Goal of the exercise: Instruction for the entries that follow: retype exactly the lines from the line with "V5Al & Cmmm" to the line with "CsAu2F7 & C2/c", both included, and omit all others.

Task inputs:

..........

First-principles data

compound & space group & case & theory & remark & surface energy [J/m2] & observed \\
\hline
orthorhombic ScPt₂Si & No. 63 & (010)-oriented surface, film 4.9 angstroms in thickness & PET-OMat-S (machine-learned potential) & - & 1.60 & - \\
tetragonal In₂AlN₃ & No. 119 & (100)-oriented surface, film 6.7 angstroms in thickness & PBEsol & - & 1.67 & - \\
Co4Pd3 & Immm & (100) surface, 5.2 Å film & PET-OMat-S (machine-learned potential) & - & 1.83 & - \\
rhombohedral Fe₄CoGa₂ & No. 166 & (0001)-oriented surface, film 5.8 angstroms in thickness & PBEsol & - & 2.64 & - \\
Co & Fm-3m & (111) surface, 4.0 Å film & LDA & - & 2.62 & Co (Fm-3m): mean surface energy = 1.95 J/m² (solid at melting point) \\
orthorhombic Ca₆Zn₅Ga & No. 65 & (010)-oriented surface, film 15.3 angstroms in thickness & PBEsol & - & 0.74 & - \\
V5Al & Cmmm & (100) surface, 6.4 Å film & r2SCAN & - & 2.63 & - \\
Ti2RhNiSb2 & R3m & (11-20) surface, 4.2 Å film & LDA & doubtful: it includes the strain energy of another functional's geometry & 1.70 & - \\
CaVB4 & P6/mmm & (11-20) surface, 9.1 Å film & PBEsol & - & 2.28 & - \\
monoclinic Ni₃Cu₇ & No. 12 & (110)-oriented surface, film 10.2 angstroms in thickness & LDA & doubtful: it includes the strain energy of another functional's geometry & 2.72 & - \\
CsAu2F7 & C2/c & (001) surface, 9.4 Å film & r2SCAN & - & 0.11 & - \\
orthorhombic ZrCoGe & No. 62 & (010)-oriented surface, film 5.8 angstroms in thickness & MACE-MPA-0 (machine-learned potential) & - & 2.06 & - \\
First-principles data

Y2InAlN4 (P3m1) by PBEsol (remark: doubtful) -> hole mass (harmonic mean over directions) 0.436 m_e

..........

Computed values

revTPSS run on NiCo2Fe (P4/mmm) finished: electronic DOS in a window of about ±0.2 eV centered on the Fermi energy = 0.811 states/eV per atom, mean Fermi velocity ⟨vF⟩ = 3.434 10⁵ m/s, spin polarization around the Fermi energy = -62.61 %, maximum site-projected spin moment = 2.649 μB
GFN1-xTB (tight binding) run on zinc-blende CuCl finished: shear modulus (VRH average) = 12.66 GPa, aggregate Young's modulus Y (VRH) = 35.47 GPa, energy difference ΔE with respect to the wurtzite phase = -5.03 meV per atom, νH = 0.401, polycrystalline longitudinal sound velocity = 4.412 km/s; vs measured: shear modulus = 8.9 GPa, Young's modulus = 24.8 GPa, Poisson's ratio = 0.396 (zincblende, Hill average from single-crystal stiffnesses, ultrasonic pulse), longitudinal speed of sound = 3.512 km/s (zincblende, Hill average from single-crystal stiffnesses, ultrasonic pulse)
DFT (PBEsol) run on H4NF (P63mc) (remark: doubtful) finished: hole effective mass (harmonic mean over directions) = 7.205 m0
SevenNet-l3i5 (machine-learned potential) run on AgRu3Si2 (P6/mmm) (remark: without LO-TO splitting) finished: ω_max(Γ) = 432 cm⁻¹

..........

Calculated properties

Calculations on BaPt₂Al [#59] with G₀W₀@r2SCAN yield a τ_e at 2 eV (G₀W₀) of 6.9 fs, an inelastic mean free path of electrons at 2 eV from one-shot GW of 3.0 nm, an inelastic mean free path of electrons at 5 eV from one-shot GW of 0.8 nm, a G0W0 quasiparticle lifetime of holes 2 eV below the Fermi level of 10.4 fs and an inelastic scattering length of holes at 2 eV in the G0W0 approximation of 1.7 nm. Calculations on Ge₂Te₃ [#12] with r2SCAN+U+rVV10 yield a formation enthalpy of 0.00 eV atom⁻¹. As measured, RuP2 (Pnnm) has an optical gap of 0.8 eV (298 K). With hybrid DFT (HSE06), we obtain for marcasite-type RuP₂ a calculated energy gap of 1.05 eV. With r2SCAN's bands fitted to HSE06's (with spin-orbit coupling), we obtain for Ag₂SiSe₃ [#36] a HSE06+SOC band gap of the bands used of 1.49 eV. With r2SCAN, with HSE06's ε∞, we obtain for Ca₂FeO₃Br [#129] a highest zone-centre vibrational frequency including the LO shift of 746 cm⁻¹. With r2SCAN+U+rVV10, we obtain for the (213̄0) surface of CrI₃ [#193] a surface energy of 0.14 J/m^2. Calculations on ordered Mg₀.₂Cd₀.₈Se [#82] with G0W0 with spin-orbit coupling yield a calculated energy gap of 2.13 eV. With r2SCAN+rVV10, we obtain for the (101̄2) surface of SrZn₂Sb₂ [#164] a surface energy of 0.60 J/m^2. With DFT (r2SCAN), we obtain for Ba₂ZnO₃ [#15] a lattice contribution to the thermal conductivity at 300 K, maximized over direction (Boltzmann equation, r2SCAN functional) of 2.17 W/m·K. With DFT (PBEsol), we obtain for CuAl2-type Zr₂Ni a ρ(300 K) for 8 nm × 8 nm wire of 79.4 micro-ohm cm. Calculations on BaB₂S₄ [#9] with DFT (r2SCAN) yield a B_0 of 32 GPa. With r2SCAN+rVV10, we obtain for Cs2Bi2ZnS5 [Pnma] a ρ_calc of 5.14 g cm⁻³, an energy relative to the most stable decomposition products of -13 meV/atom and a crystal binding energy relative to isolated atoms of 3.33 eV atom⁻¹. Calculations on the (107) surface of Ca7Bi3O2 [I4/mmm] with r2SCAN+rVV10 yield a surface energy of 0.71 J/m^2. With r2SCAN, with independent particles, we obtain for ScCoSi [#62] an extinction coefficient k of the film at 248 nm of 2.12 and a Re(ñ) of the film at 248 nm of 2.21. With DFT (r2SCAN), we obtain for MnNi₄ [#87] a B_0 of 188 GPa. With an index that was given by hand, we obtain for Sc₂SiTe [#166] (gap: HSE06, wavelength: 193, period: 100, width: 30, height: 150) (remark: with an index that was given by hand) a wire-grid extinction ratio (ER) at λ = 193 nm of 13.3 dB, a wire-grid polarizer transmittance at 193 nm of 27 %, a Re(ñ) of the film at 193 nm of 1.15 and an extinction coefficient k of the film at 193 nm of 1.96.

..........

Answer box:
V5Al & Cmmm & (100) surface, 6.4 Å film & r2SCAN & - & 2.63 & - \\
Ti2RhNiSb2 & R3m & (11-20) surface, 4.2 Å film & LDA & doubtful: it includes the strain energy of another functional's geometry & 1.70 & - \\
CaVB4 & P6/mmm & (11-20) surface, 9.1 Å film & PBEsol & - & 2.28 & - \\
monoclinic Ni₃Cu₇ & No. 12 & (110)-oriented surface, film 10.2 angstroms in thickness & LDA & doubtful: it includes the strain energy of another functional's geometry & 2.72 & - \\
CsAu2F7 & C2/c & (001) surface, 9.4 Å film & r2SCAN & - & 0.11 & - \\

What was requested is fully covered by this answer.